- **YOUR ASSIGNMENT**:
Each line below containing the word "interstitially" needs to be shown.

(Collected data entries)
Estimates only: a machine-learned model predicted what each named method would give, and no value below is a calculation or measurement. Some random noise has been added.

Note that the surrogate r2SCAN relaxed interfacial work of separation for an interface holding 2.5 atoms/nm² of B between Al3Sc(111) and C40-type TaSi2(0001) (remark: not checked against measurements) is 2.8 J/m2.
Surrogate r2SCAN relaxed work of separation (cost per unit area of detaching the film, with the impurity on the more favourable face) for the CuAu(101)/tetragonal zirconia-type HfO2(101) interface after the addition of S at 10.0 atoms per nm² (remark: not checked against measurements): 0.1 J/m².
Question: For In(101) on rock salt-type HfC(110) with Al at a dose of 1.3e15 cm^-2 trapped beneath the film (remark: not checked against measurements), what is the interfacial work of separation (both surfaces relaxed, impurity retained by the one that binds it more strongly) in surrogate r2SCAN? Answer: 1.1 J/m².
The surrogate r2SCAN+rVV10 data give the work of separation (relaxed separated slabs minus the joined interface, per unit area, with the impurity on its preferred side) for the Co(0001)/ThO2(111) (fluorite structure) interface after the addition of F at a coverage of 1/2 ML (remark: this method failed a lab check: a work of adhesion's change between two substrates) as about 0.9 J/m².
The surrogate r2SCAN+rVV10 result for the relaxed separation energy per unit area of a layer of TiN(001) on a substrate of pseudobrookite-type Ta3N5(110) with an amount of S equivalent to 0.38 ML sandwiched between them (remark: this method failed its lab check) is 0.9 J/m2.

Estimated by a model fitted to DFT

With surrogate r2SCAN+rVV10, we obtain for WC(10-10) grown on InP(110) (remark: this method failed a lab check: work of separation) an ideal work of separation (W_sep) of 1.59 J/m2.
With surrogate r2SCAN+rVV10, we obtain for Pm-3m FeNi3(111) on R-3m Ti8C5(01-12) an ideal work of separation (W_sep) of 3.88 J/m2.
Calculations on LaH2(111) grown on Zr5Al3C(0001) with surrogate r2SCAN+rVV10 yield an ideal work of separation (W_sep) of 1.86 J/m2.
Calculations on tetragonal ZrO2(101) grown on Rb2PtS2(011) with surrogate r2SCAN+rVV10 yield an ideal work of separation (W_sep) of 0.58 J/m2.
With surrogate r2SCAN+rVV10, we obtain for Bi2Ir2O7(100) grown on ZrMo2(100) an ideal work of separation (W_sep) of 5.33 J/m2.
Calculations on Pt3Ge(101) grown on HfB2(0001) with surrogate r2SCAN+rVV10 yield an ideal work of separation (W_sep) of 5.71 J/m2.
With surrogate r2SCAN+rVV10, we obtain for Bi2Se3(0001) grown on TlInTe2(100) an ideal work of separation (W_sep) of 0.24 J/m2.
With surrogate r2SCAN+rVV10, we obtain for TiAl(001) grown on Dy(10-10) an ideal work of separation (W_sep) of 2.94 J/m2.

Approximate values: calculated results with some random noise added.

Property: binding energy (positive if they attract) (C_Si(0) + Sb_Si(+1) → C_Si–Sb_Si(+1)); system: a nearest-neighbor C<sub>Si</sub>–Sb<sub>Si</sub> pair in zincblende Si<sub>0.5</sub>Ge<sub>0.5</sub> (F-43m, alloy in an ordered configuration) (remark: C_Si–Sb_Si(+1) can rearrange into a lower defect; C_Si(0) can rearrange into a lower defect); approximate HSE06 value: 0.29 eV.
Here the transition level above valence band (+1/0) for a nearest-neighbor B<sub>Si</sub>–V<sub>Si</sub> pair in 4H-silicon carbide (remark: B_Si–v_Si(+1) can rearrange into a lower defect; B_Si–v_Si(0) can rearrange into a lower defect; B_Si–v_Si can rearrange into a lower defect; at or just beyond a band edge in HSE06) is given by approximate r2SCAN as -0.2 eV.
The approximate r2SCAN value of the upper bound on the migration barrier (within the (1 0 0) plane) for Be interstitial migration in monoclinic zirconia (P2<sub>1</sub>/c, +2 charge state) is about 1.23 eV.
What does approximate r2SCAN give for the top of the highest hop in which the guest moves of vacancy-mediated Ge diffusion on the Al sublattice in zincblende aluminum arsenide (F-43m, -2 charge state)? 2.13 eV.
The predicted segregation energy (from the interior of Al0.5Ga0.5As) for Cu as an interstitial at the interface of Al0.5Ga0.5As on GaAs(001) (1.56×10¹⁴ per cm²), using approximate HSE06, is about -0.08 eV.
Read every value below as a machine-learned estimate of what the stated method would give, not as a calculation or measurement. Some random noise has been added.

With ML-predicted HSE06, the neutral-pair binding energy for the first-neighbour pair formed by S at an interstitial site and substitutional Nb in germanium is 1.9 eV.
Method: ML-predicted HSE06; property: binding energy (cost of moving the two defects far apart, all species neutral); structure: the Cr-on-Si substitution next to substitutional Be in silicon; value: 0.62 eV.
For one Pd atom in an interstitial position trapped by a single Zn4V defect in Si, the capture energy (drop in energy on adding one neutral interstitial to the neutral cluster) expected from ML-predicted HSE06 is about 2.3 eV.
As for Ge (Fd-3m) containing the Pt interstitial attached to the dopant-decorated vacancy ZnV, the interstitial trapping energy (energy before capture minus energy after, neutral charge states throughout) with ML-predicted HSE06 comes out at 3.69 eV.
With exchange and correlation described by ML-predicted HSE06, the pair binding energy (energy of the isolated neutral defects minus that of the neutral pair) for the nearest-neighbour configuration of Bi on the Si sublattice and the Fe_Si substitutional defect in SiGe, ordered as zinc blende (the real alloy is random) is 1.4 eV.
Using ML-predicted HSE06, we find that the overall binding energy for the In2Ga2V cluster in Ge (Fd-3m) (remark: all defects neutral) is about 3.2 eV.
Density functional theory with ML-predicted HSE06 puts the neutral-pair binding energy (positive when the pair is more stable than its separate neutral parts) for a complex of a single As atom replacing Si and Mn substituting for Si at nearest-neighbour separation in silicon at 1.94 eV.
The ML-predicted HSE06 functional places the pair dissociation energy (energy needed to split the neutral pair into isolated neutral defects) for the nearest-neighbour pair of a single O interstitial and an extra Mn atom between lattice sites in SiGe at 0.9 eV.
Applied to SiGe (F-43m) with Cu at an interstitial site sitting right next to a single Zr atom replacing Si, ML-predicted HSE06 gives the defect-pair binding energy (all species neutral, positive for attraction) as 2.0 eV.
ML-predicted HSE06 predicts the binding energy (drop in energy from two distant neutral defects to one neutral pair) for a complex of Y on the Ge sublattice and Hf on the Ge sublattice at nearest-neighbour separation in SiGe, ordered as zinc blende (the real alloy is random) to be 2.0 eV.
For one O atom in an interstitial position bound to a complex of one vacancy and two Be on adjoining lattice sites in Ge (Fd-3m) (remark: all defects neutral), the stepwise interstitial binding energy expected from ML-predicted HSE06 is 2.94 eV.
We report the ML-predicted HSE06 interstitial binding energy (relative to the existing neutral cluster and a distant neutral interstitial, positive if bound) for the complex formed when an interstitial C atom joins a cluster of two Al substituted next to a vacancy in Ge (Fd-3m) as 5.8 eV.

Machine-learning estimates, not calculations

ML-estimated r²SCAN+rVV10 run on P21/c Pd7Se2(001) on Fm-3m SrO(100) (remark: this method failed a lab check: work of separation) finished: work of separation = 0.94 J/m²
ML-estimated r²SCAN+rVV10 run on film of cubic ScRh₃(110) on cubic AuZn(110) finished: work of separation = 3.7 J/m²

Machine-learning estimates, not calculations

crystal, symmetry, system, theory, result
BeO, P63mc, "As on interstitial sites carrying total charge 0, wurtzite", estimated r2SCAN, rate-limiting migration barrier 1.21 eV
Ge, Fd-3m, "+1 state of Au on interstitial sites, diamond-cubic", ML-predicted r2SCAN, energy barrier for diffusion (excluding formation) 0.17 eV
Pt, -, "Sr_Pt-V_Pt pair, fcc", surrogate r2SCAN, diffusion barrier 1.74 eV
YF3, Pnma, "migration of interstitial Zr, orthorhombic, charge +2", estimated r2SCAN, migration enthalpy 1.7 eV
TiC, Fm-3m, "Ca substituting Ti and migrating via a Ti vacancy, rock-salt", ML-predicted r2SCAN, long-range migration barrier 4.71 eV
ZnSe, F-43m, "Ta substituting Zn and migrating via a Zn vacancy [-1], zinc-blende", estimated HSE06, hopping barrier for long-range diffusion 1.69 eV
bcc W, -, S_W + V_W complex, estimated r2SCAN, activation energy for migration 1.93 eV
bixbyite In2O3, -, "interstitially diffusing Fe, q = +1", ML-estimated r2SCAN, migration energy 0.72 eV
rhombohedral YOF, -, +4 state of Ti atom at an interstitial site, surrogate HSE06, migration energy 2.15 eV
Au, Fm-3m, "interstitially diffusing F, fcc", ML-estimated r2SCAN, energy barrier for diffusion (excluding formation) 0.41 eV
SiC, -, "Sn(i) with charge +4, 4H", ML-estimated r2SCAN, migration enthalpy 3.15 eV
ZrO2, P21/c, "Fe migration by the vacancy mechanism, monoclinic, on Zr's site, paired with a vacancy of Zr, charge -5", ML-estimated HSE06, kinetic barrier to long-range diffusion 2.28 eV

- **SOLVED EXERCISE**:
bixbyite In2O3, -, "interstitially diffusing Fe, q = +1", ML-estimated r2SCAN, migration energy 0.72 eV
Au, Fm-3m, "interstitially diffusing F, fcc", ML-estimated r2SCAN, energy barrier for diffusion (excluding formation) 0.41 eV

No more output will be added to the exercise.